With the line containing "- Pm-3m HoMg(100)" as the start and the line containing "- PtCoO2(0001) [R-3m]/GaF3(10-14)" as the end, transcribe that span of the entries below exactly, including both.

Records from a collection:
◇ ◇ ◇ ◇ ◇ ◇ ◇

Machine-learning estimates, not calculations

{"compound": "Co2FeGa(100) deposited on NbC(100)", "method": "ML-predicted r²SCAN+rVV10", "work of separation [J/m²]": 3}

Surrogate-model predictions

compound; functional; remark; result
film of cubic ZrB12(111) on cubic TaC(100); surrogate r2SCAN+rVV10; -; ideal work of separation (W_sep) 2.98 J/m2
film of tetragonal CuAl2(101) on scheelite-type HfGeO4(001); surrogate r2SCAN+rVV10; this method failed a lab check: work of separation; ideal work of separation (W_sep) 1.25 J/m2
film of fcc Au(111) on orthorhombic CuTe(001); surrogate r2SCAN+rVV10; -; ideal work of separation (W_sep) 0.7 J/m2
film of orthorhombic ZrPtGe(001) on rock-salt PaAs(100); surrogate r2SCAN+rVV10; -; ideal work of separation (W_sep) 2.56 J/m2
film of L12 CuAu3(100) on defect chalcopyrite ZnAl2Se4(001); surrogate r2SCAN+rVV10; this method failed a lab check: work of separation; ideal work of separation (W_sep) 1.45 J/m2
film of hexagonal MgB2(0001) on zircon-type YVO4(100); surrogate r2SCAN+rVV10; this method failed a lab check: work of separation; ideal work of separation (W_sep) 0.89 J/m2
P63/mcm Nb5N6(0001) on P63/mmc BaAgP(0001); surrogate r2SCAN+rVV10; this method failed a lab check: work of separation; ideal work of separation (W_sep) 1.77 J/m2
P63/mmc Ta2GaC(0001) on C2/c BiVO4(110); surrogate r2SCAN+rVV10; this method failed a lab check: work of separation; ideal work of separation (W_sep) 2.85 J/m2
P63/mmc Cr2AlC(0001) on Pm-3m LaB6(111); surrogate r2SCAN+rVV10; -; ideal work of separation (W_sep) 4.08 J/m2
film of β-Mo2N(100) on tetragonal ThOTe(001); surrogate r2SCAN+rVV10; this method failed a lab check: work of separation; ideal work of separation (W_sep) 1 J/m2
Rh(111) on LiYF4(112) (scheelite structure); surrogate r2SCAN+rVV10; this method failed a lab check: a work of adhesion's change between two substrates; separation work 0.59 J/m2
film of cubic LaMg(110) on rhombohedral KHoS2(10-14); surrogate r2SCAN+rVV10; this method failed a lab check: work of separation; ideal work of separation (W_sep) 1.21 J/m2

Surrogate-model predictions

- TiAl3(112) [I4/mmm]/SmRh(110) [Pm-3m] interface: ML-r2SCAN+rVV10 work of interfacial separation 2.88 J/m2
- MgO(100) [Fm-3m]/SrS2(001) [I4/mcm] interface: ML-r2SCAN+rVV10 work of interfacial separation 0.32 J/m2
- Au(111) [Fm-3m]/Ag2SO4(001) [Fddd] interface: ML-r2SCAN+rVV10 (remark: this method failed a lab check: work of separation) work of interfacial separation 0.98 J/m2
- Pnma TiB(101) on P63/mmc Os(10-10): ML-r2SCAN+rVV10 work of interfacial separation 5.26 J/m2
- P21/m MoTe2(001) on Pm-3m NdZn(100): ML-r2SCAN+rVV10 work of interfacial separation 1.64 J/m2
- Ni(111) [Fm-3m]/PtCoO2(0001) [R-3m] interface: ML-r2SCAN+rVV10 work of interfacial separation 5.63 J/m2
- I41md TaP(103) on Fm-3m Cu(100): ML-r2SCAN+rVV10 work of interfacial separation 2.88 J/m2
- R-3m B13C2(0001) on Cm ScAl3N4(010) [wurtzite (11-20)]: ML-r2SCAN+rVV10 (remark: this method failed a lab check: work of separation) work of interfacial separation 3.48 J/m2
- LaRh(010) [Cmcm]/MgAu(110) [Pm-3m] interface: ML-r2SCAN+rVV10 work of interfacial separation 1.57 J/m2
- WSi2(110) [I4/mmm]/Au(110) [Fm-3m] interface: ML-r2SCAN+rVV10 work of interfacial separation 2.71 J/m2
- Pm-3m HoMg(100) on Fm-3m MgO(100): ML-r2SCAN+rVV10 (remark: this method failed a lab check: work of separation) work of interfacial separation 0.87 J/m2
- CuZn(110) on B-ended Mo2B(001) (CuAl2 structure): ML-r2SCAN+rVV10 (remark: this method has passed no lab check, and failed one on pairs that react) work of separation (WoS) 3.16 J/m2
- Ba(110) on a zircon-structured ZrSiO4(100) substrate: ML-r2SCAN+rVV10 (remark: this method failed a lab check: a work of adhesion's change between two substrates) work of separation (WoS) 0.99 J/m2
- Ti4O5(101) [I4/m]/Cu3TaTe4(110) [P-43m] interface: ML-r2SCAN+rVV10 (remark: this method failed a lab check: work of separation) work of interfacial separation 1.61 J/m2
- P-3m1 Co2AlSi2(0001) on Fd-3m YNi2(111): ML-r2SCAN+rVV10 work of interfacial separation 3.39 J/m2
- PtCoO2(0001) [R-3m]/GaF3(10-14) [R-3c] interface: ML-r2SCAN+rVV10 (remark: this method failed a lab check: work of separation) work of interfacial separation 2.26 J/m2
- WB(001) [I41/amd]/CoF2(101) [P42/mnm] interface: ML-r2SCAN+rVV10 (remark: this method failed a lab check: work of separation) work of interfacial separation 1.25 J/m2
- Ho(0001) [P63/mmc]/ScRh3(111) [Pm-3m] interface: ML-r2SCAN+rVV10 work of interfacial separation 3.89 J/m2
- PdGe(111) [Pnma]/Rh(100) [Fm-3m] interface: ML-r2SCAN+rVV10 work of interfacial separation 4.09 J/m2
- La(111) on a Ti-terminated 211 MAX-structured Ti2AlN(0001) substrate: ML-r2SCAN+rVV10 (remark: this method has passed no lab check, and failed one on pairs that react) work of separation (WoS) 2.9 J/m2
- Cs(100) [Im-3m]/TiO(20-1) [C2/m] interface: ML-r2SCAN+rVV10 work of interfacial separation 0.63 J/m2
- I4/mmm BaO2(001) on Pm-3m BaSnO3(100): ML-r2SCAN+rVV10 work of interfacial separation 0.77 J/m2
- InTe(110) [Fm-3m]/CeO2(110) [Fm-3m] interface: ML-r2SCAN+rVV10 (remark: this method failed a lab check: work of separation) work of interfacial separation 0.72 J/m2
- NaI(100) [Fm-3m]/KO(110) [Cmce] interface: ML-r2SCAN+rVV10 work of interfacial separation 0.35 J/m2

Surrogate-model predictions

Formula; Space group; System; Method; Remark; Result
theta-Al₂O₃; -; (Ga(Al) + Na(Al)) complex; surrogate HSE06; -; binding energy (positive if they attract) (Ga_Al(0) + Na_Al(0) → Ga_Al–Na_Al(0)) 0.01 eV
Si; -; (Cuᵢ + Niᵢ) complex; ML-estimated HSE06; shallow levels aren't counted; transition level above valence band (+1/0) 0.97 eV
2H-MoS₂; P6₃/mmc; (In(Mo) + Sn(Mo)) complex; ML-predicted HSE06; shallow levels aren't counted; transition level above valence band (-1/-2) 0.43 eV
MgO; -; (B(Mg) + Cuᵢ) complex; ML-estimated HSE06; -; binding energy (positive if they attract) (B_Mg(-1) + Cu_i(-1) → B_Mg–Cu_i(-2)) 2.84 eV
bixbyite In₂O₃; -; (Fe(In) + Fᵢ) complex; ML-HSE06; -; binding energy (positive if they attract) (Fermi level at the host's own trapped hole's level) 0.13 eV
h-BN; #194; complex of boron-site zinc and boron-site tin; ML-predicted HSE06; -; binding energy (positive if they attract) (Sn_B(+1) + Zn_B(0) → Sn_B–Zn_B(+1)) 0.45 eV
ZnSe; F-43m; Si migration by the vacancy mechanism, zinc-blende, on Se's site, paired with a vacancy of Se, charge -2; ML-HSE06; -; migration barrier 2.48 eV
β-N₄Si₃; P6₃/m; (P(Si) + Sn(Si)) complex; surrogate HSE06; shallow levels aren't counted; transition level above valence band (+1/-1) 3.58 eV
OZn; -; Ptᵢ migration, charge state +2; estimated r²SCAN; -; migration barrier 1.14 eV
zinc-blende SZn; F4̄3m; (Ag(Zn) + Mo(Zn)) complex; ML-estimated HSE06; -; binding energy (positive if they attract) (Ag_Zn(-1) + Mo_Zn(0) → Ag_Zn–Mo_Zn(-1)) 0.15 eV
m-O₂Zr; -; complex of nitrogen substituting for oxygen and the vanadium interstitial; ML-HSE06; -; binding energy (positive if they attract) (N_O(+5) + vanadium_i(+3) → N_O–vanadium_i(+8)) -1.78 eV
2H-Se₂W; P6₃/mmc; (Ba(W) + Si(Se)) complex; estimated HSE06; -; binding energy (positive if they attract) (Ba_W(-1) + Si_Se(-1) → Ba_W–Si_Se(-2)) 0.69 eV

◇ ◇ ◇ ◇ ◇ ◇ ◇

■ **Answer area**:
- Pm-3m HoMg(100) on Fm-3m MgO(100): ML-r2SCAN+rVV10 (remark: this method failed a lab check: work of separation) work of interfacial separation 0.87 J/m2
- CuZn(110) on B-ended Mo2B(001) (CuAl2 structure): ML-r2SCAN+rVV10 (remark: this method has passed no lab check, and failed one on pairs that react) work of separation (WoS) 3.16 J/m2
- Ba(110) on a zircon-structured ZrSiO4(100) substrate: ML-r2SCAN+rVV10 (remark: this method failed a lab check: a work of adhesion's change between two substrates) work of separation (WoS) 0.99 J/m2
- Ti4O5(101) [I4/m]/Cu3TaTe4(110) [P-43m] interface: ML-r2SCAN+rVV10 (remark: this method failed a lab check: work of separation) work of interfacial separation 1.61 J/m2
- P-3m1 Co2AlSi2(0001) on Fd-3m YNi2(111): ML-r2SCAN+rVV10 work of interfacial separation 3.39 J/m2
- PtCoO2(0001) [R-3m]/GaF3(10-14) [R-3c] interface: ML-r2SCAN+rVV10 (remark: this method failed a lab check: work of separation) work of interfacial separation 2.26 J/m2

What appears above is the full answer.